GOAL OF THE EXERCISE:
Your answer should consist of each line below that contains the string "mean".

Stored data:
--- START ---

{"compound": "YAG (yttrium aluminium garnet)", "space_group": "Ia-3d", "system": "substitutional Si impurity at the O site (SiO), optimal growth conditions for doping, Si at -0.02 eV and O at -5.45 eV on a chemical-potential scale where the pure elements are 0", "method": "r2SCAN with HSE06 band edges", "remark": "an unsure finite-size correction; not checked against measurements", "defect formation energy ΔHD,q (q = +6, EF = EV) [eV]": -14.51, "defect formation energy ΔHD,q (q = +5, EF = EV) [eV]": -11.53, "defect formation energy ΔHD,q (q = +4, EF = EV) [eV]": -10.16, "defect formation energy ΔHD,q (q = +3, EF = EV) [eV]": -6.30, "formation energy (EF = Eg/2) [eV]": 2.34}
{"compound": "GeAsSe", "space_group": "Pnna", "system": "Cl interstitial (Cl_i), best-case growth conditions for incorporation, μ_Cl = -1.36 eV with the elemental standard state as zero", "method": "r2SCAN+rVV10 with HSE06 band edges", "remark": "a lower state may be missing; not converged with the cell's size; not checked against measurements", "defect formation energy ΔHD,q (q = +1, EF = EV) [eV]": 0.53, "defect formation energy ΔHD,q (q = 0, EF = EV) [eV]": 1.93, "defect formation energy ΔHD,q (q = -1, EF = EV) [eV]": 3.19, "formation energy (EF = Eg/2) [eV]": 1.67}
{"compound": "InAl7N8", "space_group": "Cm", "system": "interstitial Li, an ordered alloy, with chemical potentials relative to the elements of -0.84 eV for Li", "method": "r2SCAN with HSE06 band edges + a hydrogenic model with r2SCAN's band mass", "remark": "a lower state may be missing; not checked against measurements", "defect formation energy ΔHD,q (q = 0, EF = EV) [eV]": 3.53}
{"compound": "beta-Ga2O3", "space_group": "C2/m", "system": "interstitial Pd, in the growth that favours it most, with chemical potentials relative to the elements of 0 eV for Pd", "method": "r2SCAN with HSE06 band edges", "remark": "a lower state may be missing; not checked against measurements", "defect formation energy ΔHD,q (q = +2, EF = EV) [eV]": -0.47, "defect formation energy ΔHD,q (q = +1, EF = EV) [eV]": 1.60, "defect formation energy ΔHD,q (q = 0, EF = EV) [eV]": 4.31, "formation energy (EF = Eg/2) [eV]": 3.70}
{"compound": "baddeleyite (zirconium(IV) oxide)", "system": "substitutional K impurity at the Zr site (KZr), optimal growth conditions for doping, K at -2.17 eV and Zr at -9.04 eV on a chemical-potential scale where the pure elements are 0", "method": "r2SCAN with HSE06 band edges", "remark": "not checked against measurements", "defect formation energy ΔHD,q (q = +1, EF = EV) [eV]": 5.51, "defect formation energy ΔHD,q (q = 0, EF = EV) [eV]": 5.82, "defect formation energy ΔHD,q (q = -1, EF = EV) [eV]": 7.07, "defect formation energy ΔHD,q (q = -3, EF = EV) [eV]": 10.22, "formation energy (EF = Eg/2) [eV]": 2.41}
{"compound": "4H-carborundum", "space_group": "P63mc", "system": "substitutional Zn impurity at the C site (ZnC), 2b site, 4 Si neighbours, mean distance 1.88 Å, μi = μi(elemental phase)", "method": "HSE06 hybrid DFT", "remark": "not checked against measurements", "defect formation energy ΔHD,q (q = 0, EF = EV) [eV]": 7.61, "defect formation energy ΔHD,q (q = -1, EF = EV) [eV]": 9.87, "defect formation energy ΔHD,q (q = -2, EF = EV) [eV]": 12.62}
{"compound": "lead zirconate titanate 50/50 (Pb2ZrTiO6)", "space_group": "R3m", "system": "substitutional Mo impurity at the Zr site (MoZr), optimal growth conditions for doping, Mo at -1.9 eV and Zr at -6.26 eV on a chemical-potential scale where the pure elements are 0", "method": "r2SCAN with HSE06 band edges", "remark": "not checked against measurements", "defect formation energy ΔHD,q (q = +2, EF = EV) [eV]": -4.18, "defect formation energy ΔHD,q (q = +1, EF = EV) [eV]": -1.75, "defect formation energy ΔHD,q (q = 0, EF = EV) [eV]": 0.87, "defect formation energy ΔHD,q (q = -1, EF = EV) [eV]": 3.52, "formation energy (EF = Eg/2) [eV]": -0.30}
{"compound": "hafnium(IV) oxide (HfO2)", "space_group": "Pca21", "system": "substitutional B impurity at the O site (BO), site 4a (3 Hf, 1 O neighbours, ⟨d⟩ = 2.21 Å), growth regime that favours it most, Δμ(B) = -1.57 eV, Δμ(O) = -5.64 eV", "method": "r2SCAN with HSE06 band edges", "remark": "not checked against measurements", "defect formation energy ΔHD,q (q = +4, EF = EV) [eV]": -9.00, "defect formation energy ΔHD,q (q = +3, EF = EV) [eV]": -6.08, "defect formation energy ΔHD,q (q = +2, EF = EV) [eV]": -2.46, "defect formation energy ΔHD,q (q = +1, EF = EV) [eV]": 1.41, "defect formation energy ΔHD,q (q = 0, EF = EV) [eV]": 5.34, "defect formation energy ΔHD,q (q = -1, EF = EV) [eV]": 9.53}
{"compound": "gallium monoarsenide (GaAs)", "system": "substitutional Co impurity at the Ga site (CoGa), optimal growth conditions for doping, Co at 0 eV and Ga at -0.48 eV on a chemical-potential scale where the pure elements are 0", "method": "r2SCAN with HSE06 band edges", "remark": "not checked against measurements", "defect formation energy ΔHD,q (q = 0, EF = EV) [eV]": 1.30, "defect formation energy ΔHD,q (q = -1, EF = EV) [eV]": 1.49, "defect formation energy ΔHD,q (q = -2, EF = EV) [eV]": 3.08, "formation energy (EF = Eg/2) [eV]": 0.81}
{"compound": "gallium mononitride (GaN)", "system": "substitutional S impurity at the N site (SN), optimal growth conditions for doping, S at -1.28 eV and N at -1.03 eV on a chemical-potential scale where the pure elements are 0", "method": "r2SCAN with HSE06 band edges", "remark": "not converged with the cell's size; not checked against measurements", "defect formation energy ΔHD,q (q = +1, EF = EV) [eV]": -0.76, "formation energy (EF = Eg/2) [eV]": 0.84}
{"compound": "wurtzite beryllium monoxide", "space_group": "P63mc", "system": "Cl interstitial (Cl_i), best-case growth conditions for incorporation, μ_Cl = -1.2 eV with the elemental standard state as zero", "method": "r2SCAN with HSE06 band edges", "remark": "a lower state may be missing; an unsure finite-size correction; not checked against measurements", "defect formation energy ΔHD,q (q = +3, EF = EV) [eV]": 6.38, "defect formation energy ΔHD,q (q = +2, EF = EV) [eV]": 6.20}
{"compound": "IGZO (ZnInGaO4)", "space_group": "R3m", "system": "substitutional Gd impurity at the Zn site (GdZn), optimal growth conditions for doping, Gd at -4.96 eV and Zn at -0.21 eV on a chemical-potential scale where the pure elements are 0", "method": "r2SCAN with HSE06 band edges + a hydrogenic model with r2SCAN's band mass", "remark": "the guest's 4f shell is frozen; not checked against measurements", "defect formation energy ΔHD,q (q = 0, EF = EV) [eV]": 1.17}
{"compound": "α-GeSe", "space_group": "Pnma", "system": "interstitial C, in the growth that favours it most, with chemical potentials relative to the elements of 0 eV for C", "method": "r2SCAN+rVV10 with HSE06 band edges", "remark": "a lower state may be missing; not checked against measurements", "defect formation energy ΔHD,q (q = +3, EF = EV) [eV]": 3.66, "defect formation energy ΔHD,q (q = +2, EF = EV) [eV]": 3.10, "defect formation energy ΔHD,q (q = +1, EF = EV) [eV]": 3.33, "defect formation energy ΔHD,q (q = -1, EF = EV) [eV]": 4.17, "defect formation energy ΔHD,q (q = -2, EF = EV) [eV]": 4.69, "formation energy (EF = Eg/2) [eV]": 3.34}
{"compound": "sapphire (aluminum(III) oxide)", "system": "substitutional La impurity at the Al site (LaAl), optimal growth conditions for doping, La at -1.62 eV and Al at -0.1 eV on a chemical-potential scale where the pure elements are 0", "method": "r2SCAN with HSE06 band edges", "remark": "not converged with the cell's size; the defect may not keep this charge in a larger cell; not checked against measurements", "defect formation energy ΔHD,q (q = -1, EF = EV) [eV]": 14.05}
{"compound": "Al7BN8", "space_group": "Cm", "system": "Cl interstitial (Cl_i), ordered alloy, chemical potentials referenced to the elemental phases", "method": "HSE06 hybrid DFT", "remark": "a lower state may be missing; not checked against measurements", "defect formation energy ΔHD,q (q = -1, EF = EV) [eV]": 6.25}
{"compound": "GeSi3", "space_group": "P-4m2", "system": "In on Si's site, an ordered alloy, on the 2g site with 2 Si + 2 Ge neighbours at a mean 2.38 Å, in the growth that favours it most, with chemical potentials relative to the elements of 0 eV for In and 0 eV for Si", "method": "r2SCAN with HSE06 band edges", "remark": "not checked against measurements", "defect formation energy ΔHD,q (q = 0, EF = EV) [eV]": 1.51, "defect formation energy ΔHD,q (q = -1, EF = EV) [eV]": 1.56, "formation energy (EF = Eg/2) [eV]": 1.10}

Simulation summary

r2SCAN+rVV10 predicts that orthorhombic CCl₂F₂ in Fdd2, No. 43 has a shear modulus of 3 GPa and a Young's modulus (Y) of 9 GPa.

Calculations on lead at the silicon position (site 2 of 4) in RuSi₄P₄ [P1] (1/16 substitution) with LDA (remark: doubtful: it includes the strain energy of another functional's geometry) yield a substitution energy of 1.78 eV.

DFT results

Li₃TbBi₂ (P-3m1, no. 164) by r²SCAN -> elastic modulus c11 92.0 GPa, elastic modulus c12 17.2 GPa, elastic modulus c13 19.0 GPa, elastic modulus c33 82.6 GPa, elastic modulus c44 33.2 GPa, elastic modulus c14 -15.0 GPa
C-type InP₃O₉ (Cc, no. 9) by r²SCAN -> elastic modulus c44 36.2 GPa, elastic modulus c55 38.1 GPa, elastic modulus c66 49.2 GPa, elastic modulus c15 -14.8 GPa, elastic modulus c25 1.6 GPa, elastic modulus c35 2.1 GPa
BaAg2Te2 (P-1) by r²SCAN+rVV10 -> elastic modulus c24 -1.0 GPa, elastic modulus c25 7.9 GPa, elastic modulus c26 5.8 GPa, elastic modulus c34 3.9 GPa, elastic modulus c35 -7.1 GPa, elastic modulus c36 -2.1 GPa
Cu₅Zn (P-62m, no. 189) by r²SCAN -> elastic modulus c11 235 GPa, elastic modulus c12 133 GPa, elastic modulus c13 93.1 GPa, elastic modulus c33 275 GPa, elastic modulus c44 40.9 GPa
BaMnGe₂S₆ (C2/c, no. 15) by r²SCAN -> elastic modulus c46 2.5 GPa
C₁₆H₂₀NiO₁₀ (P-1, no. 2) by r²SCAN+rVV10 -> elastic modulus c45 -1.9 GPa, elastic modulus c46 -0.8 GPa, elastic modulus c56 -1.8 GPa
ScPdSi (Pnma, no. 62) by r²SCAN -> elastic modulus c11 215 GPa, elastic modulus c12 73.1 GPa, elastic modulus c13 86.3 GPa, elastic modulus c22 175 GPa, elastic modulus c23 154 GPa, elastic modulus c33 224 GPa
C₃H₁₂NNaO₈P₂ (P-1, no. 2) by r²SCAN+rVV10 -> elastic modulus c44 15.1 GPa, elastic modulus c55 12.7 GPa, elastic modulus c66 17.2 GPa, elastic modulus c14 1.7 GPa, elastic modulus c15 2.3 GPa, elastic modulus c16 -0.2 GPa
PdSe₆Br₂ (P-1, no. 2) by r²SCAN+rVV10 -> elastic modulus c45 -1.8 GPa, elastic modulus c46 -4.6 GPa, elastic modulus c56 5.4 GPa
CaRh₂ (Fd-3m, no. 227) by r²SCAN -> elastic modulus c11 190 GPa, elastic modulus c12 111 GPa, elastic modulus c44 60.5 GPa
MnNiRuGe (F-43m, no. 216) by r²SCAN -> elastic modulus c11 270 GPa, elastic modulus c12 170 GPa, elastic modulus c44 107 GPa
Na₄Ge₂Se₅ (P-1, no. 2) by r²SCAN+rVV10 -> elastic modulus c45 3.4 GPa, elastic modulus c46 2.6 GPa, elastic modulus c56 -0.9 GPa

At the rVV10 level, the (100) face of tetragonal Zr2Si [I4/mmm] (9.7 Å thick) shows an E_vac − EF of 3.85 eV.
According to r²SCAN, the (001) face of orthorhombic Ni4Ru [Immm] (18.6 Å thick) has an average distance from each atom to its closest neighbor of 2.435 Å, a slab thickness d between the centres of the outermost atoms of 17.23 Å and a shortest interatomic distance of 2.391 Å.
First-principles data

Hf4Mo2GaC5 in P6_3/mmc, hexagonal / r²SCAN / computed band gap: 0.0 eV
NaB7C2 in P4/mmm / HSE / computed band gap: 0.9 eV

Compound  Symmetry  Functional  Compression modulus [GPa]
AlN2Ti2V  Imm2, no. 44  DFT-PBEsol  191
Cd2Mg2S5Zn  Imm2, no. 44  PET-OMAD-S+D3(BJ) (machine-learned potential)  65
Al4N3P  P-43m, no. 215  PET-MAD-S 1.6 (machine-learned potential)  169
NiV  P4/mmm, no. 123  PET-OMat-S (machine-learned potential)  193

--- END ---

OUTPUT:
{"compound": "4H-carborundum", "space_group": "P63mc", "system": "substitutional Zn impurity at the C site (ZnC), 2b site, 4 Si neighbours, mean distance 1.88 Å, μi = μi(elemental phase)", "method": "HSE06 hybrid DFT", "remark": "not checked against measurements", "defect formation energy ΔHD,q (q = 0, EF = EV) [eV]": 7.61, "defect formation energy ΔHD,q (q = -1, EF = EV) [eV]": 9.87, "defect formation energy ΔHD,q (q = -2, EF = EV) [eV]": 12.62}
{"compound": "GeSi3", "space_group": "P-4m2", "system": "In on Si's site, an ordered alloy, on the 2g site with 2 Si + 2 Ge neighbours at a mean 2.38 Å, in the growth that favours it most, with chemical potentials relative to the elements of 0 eV for In and 0 eV for Si", "method": "r2SCAN with HSE06 band edges", "remark": "not checked against measurements", "defect formation energy ΔHD,q (q = 0, EF = EV) [eV]": 1.51, "defect formation energy ΔHD,q (q = -1, EF = EV) [eV]": 1.56, "formation energy (EF = Eg/2) [eV]": 1.10}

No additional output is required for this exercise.